What to do – In the data that follows, find the line with "Si0.62Sc0.28Y0.1O1.81 glass; ML-r²SCAN"; transcribe it, every later line up to the one with "monolayer PtTe2/graphite interface;", and that line as well, exactly and with no others.

[Stored items from a collection]
========
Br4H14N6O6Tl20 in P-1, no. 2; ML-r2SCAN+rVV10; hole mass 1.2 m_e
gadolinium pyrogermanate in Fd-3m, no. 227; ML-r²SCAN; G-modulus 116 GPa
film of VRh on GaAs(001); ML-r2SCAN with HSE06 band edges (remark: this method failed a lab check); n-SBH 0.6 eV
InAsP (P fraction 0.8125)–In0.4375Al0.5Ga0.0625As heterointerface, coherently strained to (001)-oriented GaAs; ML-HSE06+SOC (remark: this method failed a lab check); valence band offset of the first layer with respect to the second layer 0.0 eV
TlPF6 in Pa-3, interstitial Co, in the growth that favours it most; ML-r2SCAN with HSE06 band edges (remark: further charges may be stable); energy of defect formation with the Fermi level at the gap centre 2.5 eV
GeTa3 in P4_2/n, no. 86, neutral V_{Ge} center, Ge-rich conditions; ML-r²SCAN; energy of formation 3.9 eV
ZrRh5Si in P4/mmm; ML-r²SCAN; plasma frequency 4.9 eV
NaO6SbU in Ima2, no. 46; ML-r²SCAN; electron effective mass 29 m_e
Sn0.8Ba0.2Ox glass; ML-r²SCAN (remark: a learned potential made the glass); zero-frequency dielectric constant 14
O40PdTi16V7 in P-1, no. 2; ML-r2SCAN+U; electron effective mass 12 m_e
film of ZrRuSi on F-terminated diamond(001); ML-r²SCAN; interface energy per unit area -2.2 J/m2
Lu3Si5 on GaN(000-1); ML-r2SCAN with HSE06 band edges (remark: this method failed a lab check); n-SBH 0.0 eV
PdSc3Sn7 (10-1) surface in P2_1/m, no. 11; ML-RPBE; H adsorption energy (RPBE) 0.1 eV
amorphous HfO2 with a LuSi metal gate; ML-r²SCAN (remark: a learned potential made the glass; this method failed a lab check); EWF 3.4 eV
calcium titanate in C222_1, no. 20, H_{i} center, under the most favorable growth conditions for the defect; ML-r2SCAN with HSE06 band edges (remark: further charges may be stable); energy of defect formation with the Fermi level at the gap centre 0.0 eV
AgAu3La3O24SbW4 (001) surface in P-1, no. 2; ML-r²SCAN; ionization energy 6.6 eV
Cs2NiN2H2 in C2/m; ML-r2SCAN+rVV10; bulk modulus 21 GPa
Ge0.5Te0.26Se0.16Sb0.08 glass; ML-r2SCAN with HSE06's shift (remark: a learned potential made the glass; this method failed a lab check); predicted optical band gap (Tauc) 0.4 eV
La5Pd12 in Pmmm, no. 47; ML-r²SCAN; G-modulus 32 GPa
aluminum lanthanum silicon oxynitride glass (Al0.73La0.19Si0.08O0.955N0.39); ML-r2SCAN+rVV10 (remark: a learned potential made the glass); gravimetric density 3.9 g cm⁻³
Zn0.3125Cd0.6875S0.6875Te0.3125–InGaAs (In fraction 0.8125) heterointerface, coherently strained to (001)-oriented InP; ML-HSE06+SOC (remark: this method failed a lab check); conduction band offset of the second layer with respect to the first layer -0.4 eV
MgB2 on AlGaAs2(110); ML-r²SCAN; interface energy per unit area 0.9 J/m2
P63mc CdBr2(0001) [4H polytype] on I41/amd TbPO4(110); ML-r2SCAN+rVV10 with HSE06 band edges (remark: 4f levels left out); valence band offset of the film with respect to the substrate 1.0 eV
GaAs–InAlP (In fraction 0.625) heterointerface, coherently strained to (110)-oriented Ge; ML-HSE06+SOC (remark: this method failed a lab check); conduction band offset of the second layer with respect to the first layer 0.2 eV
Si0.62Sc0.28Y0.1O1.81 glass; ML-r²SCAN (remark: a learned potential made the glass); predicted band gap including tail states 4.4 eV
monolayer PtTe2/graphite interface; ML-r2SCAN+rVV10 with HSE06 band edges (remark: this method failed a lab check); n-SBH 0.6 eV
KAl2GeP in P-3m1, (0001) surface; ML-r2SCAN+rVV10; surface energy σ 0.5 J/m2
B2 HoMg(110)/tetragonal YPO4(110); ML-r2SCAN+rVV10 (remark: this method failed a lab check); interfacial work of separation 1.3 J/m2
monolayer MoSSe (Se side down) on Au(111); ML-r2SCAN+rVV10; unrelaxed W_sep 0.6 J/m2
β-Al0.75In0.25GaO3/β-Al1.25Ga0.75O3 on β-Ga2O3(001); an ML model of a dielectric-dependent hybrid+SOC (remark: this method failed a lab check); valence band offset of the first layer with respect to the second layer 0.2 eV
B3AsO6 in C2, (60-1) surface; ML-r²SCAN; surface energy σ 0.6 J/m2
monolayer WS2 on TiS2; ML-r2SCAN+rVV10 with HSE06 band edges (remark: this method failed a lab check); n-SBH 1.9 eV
========
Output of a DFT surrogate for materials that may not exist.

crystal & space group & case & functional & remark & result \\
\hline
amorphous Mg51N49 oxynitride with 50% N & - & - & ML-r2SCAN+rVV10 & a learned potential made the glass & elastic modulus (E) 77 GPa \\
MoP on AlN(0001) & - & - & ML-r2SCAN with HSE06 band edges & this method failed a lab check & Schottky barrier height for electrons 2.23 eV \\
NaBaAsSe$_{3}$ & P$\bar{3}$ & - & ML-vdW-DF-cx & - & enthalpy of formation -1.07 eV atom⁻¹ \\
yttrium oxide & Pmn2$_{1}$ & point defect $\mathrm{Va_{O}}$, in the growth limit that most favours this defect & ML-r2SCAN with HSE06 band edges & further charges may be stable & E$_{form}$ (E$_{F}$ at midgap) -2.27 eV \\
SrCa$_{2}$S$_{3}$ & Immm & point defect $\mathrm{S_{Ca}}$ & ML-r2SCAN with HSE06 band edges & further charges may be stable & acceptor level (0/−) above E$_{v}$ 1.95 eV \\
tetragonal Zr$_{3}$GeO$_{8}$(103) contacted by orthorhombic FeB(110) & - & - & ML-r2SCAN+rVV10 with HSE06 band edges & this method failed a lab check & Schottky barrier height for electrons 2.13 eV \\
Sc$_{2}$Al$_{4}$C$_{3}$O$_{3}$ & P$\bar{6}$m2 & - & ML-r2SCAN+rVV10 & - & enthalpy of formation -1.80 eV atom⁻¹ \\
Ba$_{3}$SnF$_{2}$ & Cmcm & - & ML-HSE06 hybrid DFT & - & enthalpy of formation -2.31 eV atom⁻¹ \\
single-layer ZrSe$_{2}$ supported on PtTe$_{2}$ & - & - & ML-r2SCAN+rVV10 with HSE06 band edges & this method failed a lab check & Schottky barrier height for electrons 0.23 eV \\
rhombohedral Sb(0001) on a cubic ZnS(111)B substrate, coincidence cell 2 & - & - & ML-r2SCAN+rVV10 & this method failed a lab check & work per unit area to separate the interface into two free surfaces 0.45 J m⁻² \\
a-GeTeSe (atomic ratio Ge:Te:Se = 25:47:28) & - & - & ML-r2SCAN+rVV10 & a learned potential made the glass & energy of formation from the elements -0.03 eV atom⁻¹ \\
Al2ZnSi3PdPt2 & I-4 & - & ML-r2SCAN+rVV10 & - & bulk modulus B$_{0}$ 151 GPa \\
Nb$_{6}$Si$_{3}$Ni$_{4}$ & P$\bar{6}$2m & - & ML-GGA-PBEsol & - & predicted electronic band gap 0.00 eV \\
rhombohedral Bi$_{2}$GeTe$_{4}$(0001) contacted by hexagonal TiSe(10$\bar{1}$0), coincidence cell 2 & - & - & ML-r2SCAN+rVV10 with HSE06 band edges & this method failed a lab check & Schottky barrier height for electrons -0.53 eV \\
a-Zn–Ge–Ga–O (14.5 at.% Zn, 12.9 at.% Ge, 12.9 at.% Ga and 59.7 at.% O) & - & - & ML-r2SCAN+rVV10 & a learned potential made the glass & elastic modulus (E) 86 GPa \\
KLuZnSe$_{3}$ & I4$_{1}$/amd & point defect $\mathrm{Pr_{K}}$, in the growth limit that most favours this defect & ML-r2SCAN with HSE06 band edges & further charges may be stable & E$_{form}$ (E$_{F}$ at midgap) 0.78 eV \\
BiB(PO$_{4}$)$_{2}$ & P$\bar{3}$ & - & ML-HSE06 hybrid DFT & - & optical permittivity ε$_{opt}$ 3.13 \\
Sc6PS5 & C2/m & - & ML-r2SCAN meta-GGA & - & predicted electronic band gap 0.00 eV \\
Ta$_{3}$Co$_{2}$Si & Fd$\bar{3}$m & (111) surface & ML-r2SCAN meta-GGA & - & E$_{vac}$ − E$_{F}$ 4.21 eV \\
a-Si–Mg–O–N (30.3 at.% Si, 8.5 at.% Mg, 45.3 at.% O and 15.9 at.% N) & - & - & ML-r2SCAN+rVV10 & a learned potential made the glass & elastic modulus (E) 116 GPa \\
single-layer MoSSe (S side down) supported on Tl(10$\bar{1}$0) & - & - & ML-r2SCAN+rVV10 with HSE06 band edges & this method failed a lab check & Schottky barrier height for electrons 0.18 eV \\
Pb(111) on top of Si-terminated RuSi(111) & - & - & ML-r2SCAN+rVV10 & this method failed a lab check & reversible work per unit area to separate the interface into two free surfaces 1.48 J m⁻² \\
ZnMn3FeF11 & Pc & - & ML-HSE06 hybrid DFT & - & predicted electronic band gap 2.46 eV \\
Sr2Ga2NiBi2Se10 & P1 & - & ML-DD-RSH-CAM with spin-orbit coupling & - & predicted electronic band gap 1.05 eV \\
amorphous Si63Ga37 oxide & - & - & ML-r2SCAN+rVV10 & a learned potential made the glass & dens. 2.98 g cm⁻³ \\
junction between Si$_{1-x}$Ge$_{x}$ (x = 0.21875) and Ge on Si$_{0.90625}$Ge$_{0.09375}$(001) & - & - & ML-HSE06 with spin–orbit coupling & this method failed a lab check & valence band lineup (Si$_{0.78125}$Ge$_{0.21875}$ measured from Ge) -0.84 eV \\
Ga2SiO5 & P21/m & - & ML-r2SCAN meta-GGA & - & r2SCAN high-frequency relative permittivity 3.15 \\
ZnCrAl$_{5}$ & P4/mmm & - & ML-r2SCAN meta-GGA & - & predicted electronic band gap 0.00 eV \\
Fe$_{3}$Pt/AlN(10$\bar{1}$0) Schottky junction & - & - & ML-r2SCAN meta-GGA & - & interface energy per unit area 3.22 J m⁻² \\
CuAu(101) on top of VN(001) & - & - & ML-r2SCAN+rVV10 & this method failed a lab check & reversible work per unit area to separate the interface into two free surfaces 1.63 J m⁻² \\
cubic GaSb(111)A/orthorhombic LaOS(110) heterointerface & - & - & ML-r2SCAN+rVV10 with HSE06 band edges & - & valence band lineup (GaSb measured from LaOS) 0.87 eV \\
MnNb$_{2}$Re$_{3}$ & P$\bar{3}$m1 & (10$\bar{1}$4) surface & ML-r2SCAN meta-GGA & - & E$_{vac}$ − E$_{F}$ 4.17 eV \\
========
Solution to this task –
Si0.62Sc0.28Y0.1O1.81 glass; ML-r²SCAN (remark: a learned potential made the glass); predicted band gap including tail states 4.4 eV
monolayer PtTe2/graphite interface; ML-r2SCAN+rVV10 with HSE06 band edges (remark: this method failed a lab check); n-SBH 0.6 eV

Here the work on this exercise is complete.